From the first record through the last, copy each one exactly.

Data in this exercise section start

* Pd2InAl (P4/mmm, tetragonal): DFT (PBEsol) heat of formation -0.73 eV per atom
* In4GaAlP2As4 (P1): SCAN+rVV10 heat of formation -0.35 eV per atom
* RbAuH3 (I4/mmm, tetragonal): optPBE-vdW heat of formation -0.21 eV per atom
* Ti3Ru (Cmcm, orthorhombic): rVV10 heat of formation -0.36 eV per atom
* TaMo5Ir2 (P-4m2): DFT (PBEsol) heat of formation -0.17 eV per atom
* Sr2Mg2HfScPd4 (C222, orthorhombic): PET-OMat-S (machine-learned potential) heat of formation -0.56 eV per atom
* Ra2MgCaSe4 (P2/m, monoclinic): DFT (r2SCAN) heat of formation -1.95 eV per atom
* MgSc2HfO6 (R-3, rhombohedral): DFT (r2SCAN) heat of formation -3.62 eV per atom
* GeSn2S5Se (P3m1, trigonal): HSE06+D3(BJ) heat of formation -0.48 eV per atom
* InGa5N3As3 (P3m1, trigonal): DFT (r2SCAN) heat of formation -0.08 eV per atom
* KSbO2 (C2/c, monoclinic): hybrid DFT (HSE06) heat of formation -1.54 eV per atom
* Au2SbSn (Pm, monoclinic): hybrid DFT (HSE06) (remark: doubtful: it includes the strain energy of another functional's geometry) heat of formation -0.03 eV per atom
* BeZn4SeTe4 (R3m, rhombohedral): DFT (PBEsol) heat of formation -0.42 eV per atom
* ScAgTe2 (P-3m1): DFT (r2SCAN) (remark: doubtful: it includes the strain energy of another functional's geometry) heat of formation -0.94 eV per atom
* BaHgSe2 (Amm2): r²SCAN+D3(BJ)+SOC heat of formation -1.38 eV per atom
* In5AlN4As2 (P3m1, trigonal): WC (remark: doubtful: it includes the strain energy of another functional's geometry) heat of formation -0.06 eV per atom
* CaF2-type chromium(IV) oxide: hybrid DFT (HSE06) heat of formation -1.66 eV per atom; vs experimental value: CrO2 (P42/mnm): formation enthalpy = -598 kJ/mol (298 K)
* Ga4AlSb5 (I-4m2, tetragonal): AM05 heat of formation -0.12 eV per atom
* TaGa2Al (I-4m2, tetragonal): DFT (r2SCAN) heat of formation -0.29 eV per atom
* In2Al2NSb3 (P-4m2, tetragonal): DFT (PBEsol) heat of formation 0.11 eV per atom
* potassium trifluorostannate(II) (P21/m, monoclinic): r²SCAN+D3(BJ) (remark: doubtful: it includes the strain energy of another functional's geometry) heat of formation -2.73 eV per atom
* In6SbPTe4 (C2/m, monoclinic): DFT (r2SCAN) heat of formation -0.30 eV per atom
* Cd2Zn3S3Se2 (R3m, rhombohedral): vdW-DF3-opt2 (remark: doubtful: it includes the strain energy of another functional's geometry) heat of formation -0.70 eV per atom
* NiCoS2 (R-3m): DFT (PBEsol) heat of formation -0.27 eV per atom
* Pt4Cd (R-3m): PET-OMAD-S (machine-learned potential) heat of formation -0.05 eV per atom
* TiTa2NbC4 (P4/mmm): DFT (PBEsol) heat of formation -0.77 eV per atom
* KBaHgAs (F-43m, cubic): PET-OMAD-S (machine-learned potential) heat of formation -0.60 eV per atom
* YHTe2 (P21/m): DFT (LDA) (remark: doubtful: it includes the strain energy of another functional's geometry) heat of formation -0.78 eV per atom
* CaBiO2Cl (Cmcm): DFT (r2SCAN) heat of formation -2.21 eV per atom
* manganese disilicide (Fm-3m, cubic): DFT (PBEsol) heat of formation -0.15 eV per atom
* NaHSe (I4mm): DFT (LDA) heat of formation -0.54 eV per atom; vs experimental value: NaHSe (phase not stated): formation enthalpy = -27.8 kcal/mol (298 K)
* Rb2AuCl (R3m, rhombohedral): hybrid DFT (HSE06) heat of formation -1.09 eV per atom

Data in this exercise section end

__Response for this exercise__
* Pd2InAl (P4/mmm, tetragonal): DFT (PBEsol) heat of formation -0.73 eV per atom
* In4GaAlP2As4 (P1): SCAN+rVV10 heat of formation -0.35 eV per atom
* RbAuH3 (I4/mmm, tetragonal): optPBE-vdW heat of formation -0.21 eV per atom
* Ti3Ru (Cmcm, orthorhombic): rVV10 heat of formation -0.36 eV per atom
* TaMo5Ir2 (P-4m2): DFT (PBEsol) heat of formation -0.17 eV per atom
* Sr2Mg2HfScPd4 (C222, orthorhombic): PET-OMat-S (machine-learned potential) heat of formation -0.56 eV per atom
* Ra2MgCaSe4 (P2/m, monoclinic): DFT (r2SCAN) heat of formation -1.95 eV per atom
* MgSc2HfO6 (R-3, rhombohedral): DFT (r2SCAN) heat of formation -3.62 eV per atom
* GeSn2S5Se (P3m1, trigonal): HSE06+D3(BJ) heat of formation -0.48 eV per atom
* InGa5N3As3 (P3m1, trigonal): DFT (r2SCAN) heat of formation -0.08 eV per atom
* KSbO2 (C2/c, monoclinic): hybrid DFT (HSE06) heat of formation -1.54 eV per atom
* Au2SbSn (Pm, monoclinic): hybrid DFT (HSE06) (remark: doubtful: it includes the strain energy of another functional's geometry) heat of formation -0.03 eV per atom
* BeZn4SeTe4 (R3m, rhombohedral): DFT (PBEsol) heat of formation -0.42 eV per atom
* ScAgTe2 (P-3m1): DFT (r2SCAN) (remark: doubtful: it includes the strain energy of another functional's geometry) heat of formation -0.94 eV per atom
* BaHgSe2 (Amm2): r²SCAN+D3(BJ)+SOC heat of formation -1.38 eV per atom
* In5AlN4As2 (P3m1, trigonal): WC (remark: doubtful: it includes the strain energy of another functional's geometry) heat of formation -0.06 eV per atom
* CaF2-type chromium(IV) oxide: hybrid DFT (HSE06) heat of formation -1.66 eV per atom; vs experimental value: CrO2 (P42/mnm): formation enthalpy = -598 kJ/mol (298 K)
* Ga4AlSb5 (I-4m2, tetragonal): AM05 heat of formation -0.12 eV per atom
* TaGa2Al (I-4m2, tetragonal): DFT (r2SCAN) heat of formation -0.29 eV per atom
* In2Al2NSb3 (P-4m2, tetragonal): DFT (PBEsol) heat of formation 0.11 eV per atom
* potassium trifluorostannate(II) (P21/m, monoclinic): r²SCAN+D3(BJ) (remark: doubtful: it includes the strain energy of another functional's geometry) heat of formation -2.73 eV per atom
* In6SbPTe4 (C2/m, monoclinic): DFT (r2SCAN) heat of formation -0.30 eV per atom
* Cd2Zn3S3Se2 (R3m, rhombohedral): vdW-DF3-opt2 (remark: doubtful: it includes the strain energy of another functional's geometry) heat of formation -0.70 eV per atom
* NiCoS2 (R-3m): DFT (PBEsol) heat of formation -0.27 eV per atom
* Pt4Cd (R-3m): PET-OMAD-S (machine-learned potential) heat of formation -0.05 eV per atom
* TiTa2NbC4 (P4/mmm): DFT (PBEsol) heat of formation -0.77 eV per atom
* KBaHgAs (F-43m, cubic): PET-OMAD-S (machine-learned potential) heat of formation -0.60 eV per atom
* YHTe2 (P21/m): DFT (LDA) (remark: doubtful: it includes the strain energy of another functional's geometry) heat of formation -0.78 eV per atom
* CaBiO2Cl (Cmcm): DFT (r2SCAN) heat of formation -2.21 eV per atom
* manganese disilicide (Fm-3m, cubic): DFT (PBEsol) heat of formation -0.15 eV per atom
* NaHSe (I4mm): DFT (LDA) heat of formation -0.54 eV per atom; vs experimental value: NaHSe (phase not stated): formation enthalpy = -27.8 kcal/mol (298 K)
* Rb2AuCl (R3m, rhombohedral): hybrid DFT (HSE06) heat of formation -1.09 eV per atom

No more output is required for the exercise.